* **WORK ORDER**
Beneath this line is the data. Output exactly the lines from the line with "plane -0.731 %" to the line with "neighbours 2.266 Å", both ends included, and nothing more.

(Stored data entries)

First-principles data

1. monoclinic FeNb2Te5S (Cm): MACE-MPA-0 (machine-learned potential) (remark: doubtful: it includes the strain energy of another functional's geometry) formation energy from the elements -0.37 eV atom⁻¹
2. monoclinic Mg2TaN3 (C2/m), substitutional molybdenum on the tantalum site, 1-in-6 replacement: DFT (LDA) (remark: doubtful: the moment doesn't fit the electron count, so bands are partly filled on this k-mesh) computed largest eigenvalue gap in the neighborhood of the Fermi level 1.085 eV, computed HOMO-LUMO gap 0.000 eV
3. monoclinic InAlP2 (Pm), substitutional magnesium on the indium site (site 3 of 3), 1-in-6 replacement: DFT-HSE06 (remark: doubtful: it includes the strain energy of another functional's geometry) substitutional energy 0.69 eV
4. V2Te (P4/nmm), Se substituting for Te, 1 in 8: HSE06+D3(BJ) electronic density of states near the Fermi level (within about 0.4 eV) 0.511 states/eV per atom
5. hexagonal Ba3MnN3 (P6_3/m), (0001) surface, 13.6 Å thick layer: PBEsol+DMFT highest long-lived on-site d-electron moment in the paramagnetic (PM) phase 1.856 μB, largest equal-time local magnetic moment of any d shell 2.339 μB
6. BaCd (Pmma): DFT (LDA) electronic density of states near the Fermi level (within about 0.4 eV) 0.811 states/eV per atom
7. tetragonal FeRh3Al2 (P4/mmm): DFT-r2SCAN lattice parameter a 2.978 Å, cell parameter along the c axis 8.977 Å, crystal density 8.730 g cm⁻³, average nearest-neighbor distance 2.575 Å, minimum nearest-neighbour distance 2.567 Å
8. hexagonal YNi3Si2 (P6_3/mmc), substitutional lanthanum on the yttrium site, with 25% lanthanum: DFT-HSE06 electronic density of states near the Fermi level (within about 0.4 eV) 0.406 states/eV per atom
9. 2H-tungsten(IV) telluride, substitutional arsenic on the tellurium site, 1-in-16 replacement: optB88-vdW computed largest eigenvalue gap in the neighborhood of the Fermi level 0.451 eV, computed HOMO-LUMO gap 0.000 eV; vs experimental value: WTe2 (1T', 6-layer polytype): band gap 0.06 eV (quantum spin Hall monolayer on bilayer graphene/6H-SiC, ARPES)
10. monoclinic Ge4SeTe3 (Cm), neutral tellurium monovacancy (site 2 of 2), supercell of 24 atoms: DFT-r2SCAN computed largest eigenvalue gap in the neighborhood of the Fermi level 0.390 eV, computed HOMO-LUMO gap 0.390 eV
11. monoclinic MoVS3Se (Pm), two-dimensional (2D) nanosheet, 1 monolayer: HSE06+D3(BJ) electronic density of states near the Fermi level (within about 0.2 eV) 0.327 states/eV per atom
12. In2AlBAs4 (Amm2), Ga substituting for B, 1 in 4: DFT-HSE06 computed largest eigenvalue gap in the neighborhood of the Fermi level 0.451 eV, computed HOMO-LUMO gap 0.451 eV
13. tetragonal TiRu5Si4 (P4/mmm), (110) surface, 8.3 Å thick layer: DFT-r2SCAN electronic density of states near the Fermi level (within about 0.2 eV) 0.391 states/eV per atom
14. trigonal Nb2WSi3C6 (P3m1), substitutional tin on the carbon site (site 1 of 6), 1-in-24 replacement: r2SCAN+SOC (remark: doubtful: it includes the strain energy of another functional's geometry) substitutional energy 6.43 eV
15. SrCa2WN4 (Pmn21), Ba substituting for Sr, 1 in 4: DFT-r2SCAN substitutional energy 0.28 eV
16. kesterite copper zinc tin selenide (I-4), substitutional gallium on the tin site, 1-in-4 replacement: OFR2 (remark: doubtful: it includes the strain energy of another functional's geometry) substitutional energy -0.62 eV
17. trigonal MgCd7S8 (P3m1), substitutional silver on the cadmium site (site 2 of 3), 1-in-14 replacement: DFT-r2SCAN lattice parameter a 8.257 Å, cell parameter along the c axis 6.761 Å, avg. dopant–NN distance (4 neighbors) 2.518 Å, volume change per atom -0.566 %
18. tetragonal GdFe2B2 (I4/mmm), (100) surface, 3.6 Å thick layer: PBEsol+SOC electronic density of states near the Fermi level (within about 0.2 eV) 0.686 states/eV per atom, largest atomic spin magnetic moment 6.637 μB, maximum absolute site-resolved orbital moment m_orb 0.084 μB
19. NiPbF6 (R-3), (10-10) surface, 6.0 Å film: r2SCAN+rVV10 (remark: doubtful: it includes the strain energy of another functional's geometry) E_surf 0.71 J m⁻²
20. α-gallia, substitutional tungsten on the gallium site, 1-in-16 replacement: rev-vdW-DF2 (remark: doubtful: it includes the strain energy of another functional's geometry) substitutional energy 3.15 eV
21. orthorhombic Pb7S5SeTe (Imm2), substitutional phosphorus on the sulfur site (site 5 of 5), with 10% phosphorus: DFT-HSE06 computed largest eigenvalue gap in the neighborhood of the Fermi level 0.551 eV, computed HOMO-LUMO gap 0.000 eV
22. orthorhombic SrIrIn6 (Pmma), neutral strontium monovacancy, supercell of 32 atoms: r2SCAN+SOC electronic density of states near the Fermi level (within about 0.4 eV) 0.300 states/eV per atom
23. rhombohedral Pd3Te8 (R-3), substitutional platinum on the palladium site, 1-in-9 replacement: PET-MAD-S 1.6 (machine-learned potential) substitutional energy -0.12 eV
24. orthorhombic MgTiN2 (Pnma): DD-RSH-CAM computed band gap 2.03 eV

DFT results

formula  space group  case  theory  result
Ag4Rh2HgSi  R3m  on the lattice of Li4Rh2HgSi  LDA  mean distance to the nearest neighbour 2.463 Å; mean distance from the Ag site to its first shell of neighbours 2.701 Å
SnSeTe  -  freestanding sheet, on the lattice of WSeTe  PBEsol  mean distance to the nearest neighbour 2.965 Å; height between the outermost atoms 5.005 Å; mean distance from the Sn site to its 6 nearest neighbours 3.070 Å
In2NSe  R-3m  on the lattice of In2NTe  PBE  mean distance to the nearest neighbour 2.666 Å; mean distance from the Se site to its 6 nearest neighbours 2.981 Å
ScBi2AlO6  #146  +3% biaxial strain in the (0001) plane, other dimensions held  PBE  mean distance to the nearest neighbour 2.050 Å; shortest distance from O to its first shell of neighbours 1.940 Å; longest distance from O to its first shell of neighbours 2.063 Å
Ge9Si  I-4m2  +2.4% shear strain between [001] and [100]  PBEsol  mean distance to the nearest neighbour 2.429 Å; shortest distance from Ge to its first shell of neighbours 2.403 Å; longest distance from Ge to its first shell of neighbours 2.466 Å
SnSi3  #115  +2.25% uniaxial strain along [110], other dimensions held  PBE  mean distance to the nearest neighbour 2.473 Å; shortest distance from Si to its first shell of neighbours 2.432 Å; longest distance from Si to its first shell of neighbours 2.599 Å
InGa2Al2Sb5  #160  +2% biaxial strain in the (0001) plane, other dimensions held  PBE  mean distance to the nearest neighbour 2.731 Å; shortest distance from Al to its first shell of neighbours 2.705 Å; longest distance from Al to its first shell of neighbours 2.761 Å
CdAl2GeO6  #146  +0.75% shear strain between [1-100] and [11-20]  PBE  mean distance to the nearest neighbour 1.919 Å; shortest distance from Ge to its first shell of neighbours 1.899 Å; longest distance from Ge to its first shell of neighbours 2.029 Å
PbBi2Se4  -  freestanding sheet, +3% uniaxial strain in its plane, at right angles to a shortest lattice vector  r2SCAN  mean distance to the nearest neighbour 2.946 Å; height between the outermost atoms 10.48 Å; shortest distance from Pb to its first shell of neighbours 3.063 Å; longest distance from Pb to its first shell of neighbours 3.080 Å; transverse strain in the plane -0.731 %
AsNbO4  #33  +2.4% uniaxial strain along [001], other dimensions held  PBEsol  mean distance to the nearest neighbour 1.858 Å; shortest distance from Nb to its first shell of neighbours 1.848 Å; longest distance from Nb to its first shell of neighbours 2.266 Å
Bi2Te2S  #166  +3.6% biaxial strain in the (0001) plane, other dimensions held  PBE+D3(BJ)  mean distance to the nearest neighbour 3.058 Å; shortest distance from Te to its first shell of neighbours 3.078 Å; longest distance from Te to its first shell of neighbours 3.078 Å
Ba2OI2  #72  -2.25% biaxial strain in the (001) plane, other dimensions held  PBE  mean distance to the nearest neighbour 2.931 Å; shortest distance from Ba to its first shell of neighbours 2.530 Å; longest distance from Ba to its first shell of neighbours 2.530 Å
AgCrP2Se6  -  freestanding sheet, +3.6% uniaxial strain in its plane, at right angles to a shortest lattice vector  PBEsol  mean distance to the nearest neighbour 2.307 Å; height between the outermost atoms 3.341 Å; shortest distance from Cr to its first shell of neighbours 2.515 Å; longest distance from Cr to its first shell of neighbours 2.537 Å; transverse strain in the plane -1.494 %
CdHgSSe  #156  +1.6% uniaxial strain along [0001], other dimensions held  PBEsol  mean distance to the nearest neighbour 2.578 Å; shortest distance from Cd to its first shell of neighbours 2.550 Å; longest distance from Cd to its first shell of neighbours 2.631 Å
SrSnO3  #123  on the lattice of SrRuO3  PBE  mean distance to the nearest neighbour 2.142 Å; mean distance from the Sn site to its 6 nearest neighbours 1.984 Å
In2MnFeO6  #146  on the lattice of Bi2MnFeO6  PBE  mean distance to the nearest neighbour 2.070 Å; mean distance from the In site to its 6 nearest neighbours 2.273 Å
HfZrGe2O8  #82  -1.5% uniaxial strain along [110], other dimensions held  PBE  mean distance to the nearest neighbour 1.843 Å; shortest distance from Hf to its first shell of neighbours 2.112 Å; longest distance from Hf to its first shell of neighbours 2.269 Å
TaNbS2Se2  -  freestanding sheet, +0.8% biaxial strain in its plane  LDA  mean distance to the nearest neighbour 2.490 Å; height between the outermost atoms 3.379 Å; shortest distance from Se to its first shell of neighbours 2.575 Å; longest distance from Se to its first shell of neighbours 2.583 Å
Zn4SSe2Te  #82  +2.25% uniaxial strain along [100], other dimensions held  PBE  mean distance to the nearest neighbour 2.467 Å; shortest distance from Te to its first shell of neighbours 2.643 Å; longest distance from Te to its first shell of neighbours 2.644 Å
Mg2Cd3O5  #119  on the lattice of Mg2Zn3O5  PBEsol  mean distance to the nearest neighbour 1.959 Å; mean distance from the Cd site to its 4 nearest neighbours 2.069 Å
InAl3As4  #215  +2.25% uniaxial strain along [001], other dimensions held  PBE  mean distance to the nearest neighbour 2.531 Å; shortest distance from In to its first shell of neighbours 2.655 Å; longest distance from In to its first shell of neighbours 2.655 Å
InGaN2  #115  +1.8% shear strain between [110] and [001]  PBEsol  mean distance to the nearest neighbour 2.011 Å; shortest distance from Ga to its first shell of neighbours 1.969 Å; longest distance from Ga to its first shell of neighbours 1.976 Å
L12 TaIr3  #221  +2.25% biaxial strain in the (001) plane, other dimensions held  r2SCAN  mean distance to the nearest neighbour 2.792 Å; shortest distance from Ir to its first shell of neighbours 2.792 Å; longest distance from Ir to its first shell of neighbours 2.823 Å
ZrSSe  -  freestanding sheet  PBE  mean distance to the nearest neighbour 2.616 Å; height between the outermost atoms 3.030 Å; lattice constant a 3.740 Å; mean distance from the Zr site to its 6 nearest neighbours 2.640 Å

* **YOUR SOLUTION**
PbBi2Se4  -  freestanding sheet, +3% uniaxial strain in its plane, at right angles to a shortest lattice vector  r2SCAN  mean distance to the nearest neighbour 2.946 Å; height between the outermost atoms 10.48 Å; shortest distance from Pb to its first shell of neighbours 3.063 Å; longest distance from Pb to its first shell of neighbours 3.080 Å; transverse strain in the plane -0.731 %
AsNbO4  #33  +2.4% uniaxial strain along [001], other dimensions held  PBEsol  mean distance to the nearest neighbour 1.858 Å; shortest distance from Nb to its first shell of neighbours 1.848 Å; longest distance from Nb to its first shell of neighbours 2.266 Å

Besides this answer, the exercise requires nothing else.